**YOUR GOAL**
Everything from the line containing "FrK2As (Fm-3m) |" through the final line of the material is to be restated word for word, and only that.

**SUPPLIED RECORDS**

Simulation summary

NbRb2Cl4Br2 (I4/mmm, #139) | vdW-DF-cx | bulk elastic modulus 19 GPa
SrZn2Al5 (Immm) | MACE-MPA-0 (machine-learned potential) | bulk elastic modulus 61 GPa
Zn3CdGe2Pb2As8 (C2) | PET-MAD-S 1.6 (machine-learned potential) | bulk elastic modulus 59 GPa
ReMo3TaS10 (Cm, #8) | PET-MAD-S 1.6+D3(BJ) (machine-learned potential) | bulk elastic modulus 55 GPa
Heusler InPd2Ti | DFT-PBEsol | bulk elastic modulus 163 GPa
Ti3Co2Al3 (P-62m) | DFT-PBEsol | bulk elastic modulus 148 GPa
AlRhCoTi (I-4m2, #119) | DFT-PBEsol | bulk elastic modulus 197 GPa
TiBrCl (Cm, #8) | PET-OMat-S+D3(BJ) (machine-learned potential) | bulk elastic modulus 33 GPa
FrK2As (Fm-3m) | DFT-PBEsol | bulk elastic modulus 15 GPa
SnHgTl2Te4 (I-42m, #121) | DFT (r2SCAN) | bulk elastic modulus 23 GPa
GaIn2AgSc4 (R-3m, #166) | PET-OMAD-S (machine-learned potential) | bulk elastic modulus 76 GPa
TiHfS2Se2 (C2/m, #12) | rVV10 | bulk elastic modulus 38 GPa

**REPLY**
FrK2As (Fm-3m) | DFT-PBEsol | bulk elastic modulus 15 GPa
SnHgTl2Te4 (I-42m, #121) | DFT (r2SCAN) | bulk elastic modulus 23 GPa
GaIn2AgSc4 (R-3m, #166) | PET-OMAD-S (machine-learned potential) | bulk elastic modulus 76 GPa
TiHfS2Se2 (C2/m, #12) | rVV10 | bulk elastic modulus 38 GPa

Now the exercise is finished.